== PROBLEM DETAILS ==
Begin at the line containing "C14 Fe2Hf; -;" in the entries below and end at the line containing "MgRb2At4; #139; r²SCAN+rVV10;"; transcribe that range exactly and nothing outside it.

== INPUT DATA ==
DFT results

compound; space group; method; remark; result
Cu2BiGdO2Se2; #99; DFT-r2SCAN; -; "electron density of states mass 0.25 m_e; effective density of conduction states at 300 K 3.1e+18 per cm³; distance to the next conduction band of its spin 1.27 eV; hole mass 1.8 m_e; hole density of states mass 10 m_e; effective density of valence states at 300 K 7.9e+20 per cm³"
AuCu4Th; #216; DFT-r2SCAN; -; "mean Bader charge (Th) 1.77 e; mean Bader charge (Cu) -0.22 e; mean Bader charge (Au) -0.91 e"
Y3Co7Ni2; R-3m; DFT-r2SCAN; -; "log moment slope with log volume 1.13; hydrostatic bulk modulus 126 GPa"
Ca2AgAu; Pmc21; DFT-r2SCAN; -; "unscreened plasma energy of free electrons 4.17 eV; least unscreened plasma energy over polarisations 3.49 eV; lowest plasmon 8.39 eV; plasmonic quality −ε1/ε2 at 633 nm 0.81; sunlight absorbed by an opaque piece 32 %; daylight through a 10 nm film 42 %"
TiPa3Rb3S8; #166; r²SCAN+rVV10; -; "sizes of spin moments (with spin-orbit coupling, Pa) 0.96 μB; sizes of spin moments (with spin-orbit coupling, Ti) 1.25 μB"
Np2OCl8; Immm; r²SCAN+rVV10; -; "energy above hull 74 meV/atom; cohesive energy 4.10 eV/atom; density 3.70 g/cm³; formation energy with spin-orbit coupling -2.011 eV/atom"
Ga2AgPt9; #123; DFT-r2SCAN; -; "interband ε2 (3 eV) 13; interband ε2 (5 eV) 5.7"
TiZr5; #189; DFT-r2SCAN; metallic, and in good metals electrons carry most of the heat; "bulk over shear modulus 2.33; longitudinal sound speed 4.96 km/s; transverse sound speed 2.59 km/s; mean sound speed 2.90 km/s; Debye temperature 306 K; minimum lattice thermal conductivity 0.71 W/(m K)"
Ga4Au4Ba3; #71; DFT-r2SCAN; -; "mean Bader charge (Ba) 1.29 e; mean Bader charge (Au) -1.10 e; mean Bader charge (Ga) 0.13 e"
ZrPN3; #15; DFT-r2SCAN; -; distance to the next valence band 0.13 eV
C14 Fe2Hf; -; DFT-r2SCAN; -; "nearest neighbours (Fe–Fe) 2.48 Å; nearest neighbours (Hf–Fe) 2.90 Å"
Pt7Pd2Sr3; #166; DFT-r2SCAN; -; states at the Fermi level 0.53 per eV per atom
CuAmCl6; C2/m; r²SCAN+rVV10; -; electron effective mass 2.00 electron masses
Y4GeSe2S; P2/m; DFT-r2SCAN; -; "mean Bader basin volume (Y) 15.9 Å³; mean Bader basin volume (Ge) 33.3 Å³; mean Bader basin volume (Se) 32.3 Å³; mean Bader basin volume (S) 28.5 Å³"
CoCa2; #12; r²SCAN+rVV10; -; "mean Bader charge (Ca) 0.97 e; mean Bader charge (Co) -1.91 e"
gadolinium disilicate (Gd2Si2O7); #14; r²SCAN shifted to the HSE06 gap; -; "refractive index at 589 nm (along b) 1.80; refractive index at 589 nm (at 34° from a) 1.81; refractive index at 589 nm (at 52° from c) 1.82"
IrCo2Zr2; #71; DFT-r2SCAN; -; formation energy -0.39 eV per atom
Pt2Sr3Si4; #12; DFT-r2SCAN; -; "wavelength (dip in reflectance) 410 nm; reflectance (dip in reflectance) 33 %"
MgRb2At4; #139; r²SCAN+rVV10; -; distance to the next valence band 0.00 eV
Pt6Ge5; P21/m; DFT-r2SCAN; -; "electrons per atom (filled shells, Pt 5d) 9.0; band centre from the Fermi level (filled shells, Pt 5d) -3.95 eV; electrons per atom (filled shells, Ge 4s) 1.5; band centre from the Fermi level (filled shells, Ge 4s) -9.45 eV; electrons per atom (filled shells, Ge 4p) 2.7; band centre from the Fermi level (filled shells, Ge 4p) -4.55 eV"
Pb4SnS5; I4/mmm; r²SCAN+rVV10 shifted to the HSE06 gap; -; "theoretical onset above band gap 0.04 eV; onset of direct absorption at 10 per μm 1.69 eV; direct absorption at 589 nm 25 per μm; efficiency of an ideal solar cell 0.5 μm thick by direct absorption 8.5 %"
Sr4GaBi4; P42/nmc; r²SCAN+rVV10; -; "colour CIELAB (L*) 66; colour CIELAB (a*) 0.00; colour CIELAB (b*) -2; colour CIELAB (C*) 2"
Pt2RhMg3; #164; DFT-r2SCAN; -; "electrons per atom (filled shells, Rh 4d) 8.9; band centre from the Fermi level (filled shells, Rh 4d) -1.89 eV; electrons per atom (filled shells, Pt 5d) 9.4; band centre from the Fermi level (filled shells, Pt 5d) -3.26 eV"
Zn4AuRh; #71; DFT-r2SCAN; -; states at Fermi level with spin-orbit coupling 0.24 per eV per atom
BaNi(SeO4)2; R-3; r²SCAN+U shifted to the HSE06 gap; -; "onset of direct absorption at 1 per μm 5.85 eV; theoretical onset above band gap 0.71 eV; onset of direct absorption at 10 per μm 6.32 eV; direct absorption at 589 nm 0.00 per μm; efficiency of an ideal solar cell 0.5 μm thick by direct absorption 0.0 %"
Ta2Ni3Rh3; Pmmm; DFT-r2SCAN; -; "mean Bader basin volume (Ta) 12.3 Å³; mean Bader basin volume (Ni) 11.7 Å³; mean Bader basin volume (Rh) 15.5 Å³"
AlTeO3F; #14; r²SCAN with spin–orbit coupling; -; r2SCAN gap with the coupling 4.50 eV
Ti5Cr2O13; #2; r²SCAN+U; -; volume 10.3 Å³ per atom
VTiGeC; #186; DFT-r2SCAN; -; "magnetisation 0.11 T; spin polarisation at Fermi level -1 %"
TiNbCP; P-6m2; DFT-r2SCAN; -; resistivity times mean free path along worst axis 48.3 ×10⁻¹⁶ Ω m²
GaRuMg2; #194; DFT-r2SCAN; -; "elastic constant (C11) 168 GPa; elastic constant (C12) 97.2 GPa; elastic constant (C13) 56.1 GPa; elastic constant (C33) 108 GPa; elastic constant (C44) 43.4 GPa"
CuCaP; #109; DFT-r2SCAN; -; "interband ε2 (0.5 eV) 0.03; interband ε2 (0.75 eV) 0.24; interband ε2 (1 eV) 0.49; interband ε2 (1.25 eV) 0.78; interband ε2 (1.5 eV) 2.0; interband ε2 (2 eV) 18"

== RESPONSE ==
C14 Fe2Hf; -; DFT-r2SCAN; -; "nearest neighbours (Fe–Fe) 2.48 Å; nearest neighbours (Hf–Fe) 2.90 Å"
Pt7Pd2Sr3; #166; DFT-r2SCAN; -; states at the Fermi level 0.53 per eV per atom
CuAmCl6; C2/m; r²SCAN+rVV10; -; electron effective mass 2.00 electron masses
Y4GeSe2S; P2/m; DFT-r2SCAN; -; "mean Bader basin volume (Y) 15.9 Å³; mean Bader basin volume (Ge) 33.3 Å³; mean Bader basin volume (Se) 32.3 Å³; mean Bader basin volume (S) 28.5 Å³"
CoCa2; #12; r²SCAN+rVV10; -; "mean Bader charge (Ca) 0.97 e; mean Bader charge (Co) -1.91 e"
gadolinium disilicate (Gd2Si2O7); #14; r²SCAN shifted to the HSE06 gap; -; "refractive index at 589 nm (along b) 1.80; refractive index at 589 nm (at 34° from a) 1.81; refractive index at 589 nm (at 52° from c) 1.82"
IrCo2Zr2; #71; DFT-r2SCAN; -; formation energy -0.39 eV per atom
Pt2Sr3Si4; #12; DFT-r2SCAN; -; "wavelength (dip in reflectance) 410 nm; reflectance (dip in reflectance) 33 %"
MgRb2At4; #139; r²SCAN+rVV10; -; distance to the next valence band 0.00 eV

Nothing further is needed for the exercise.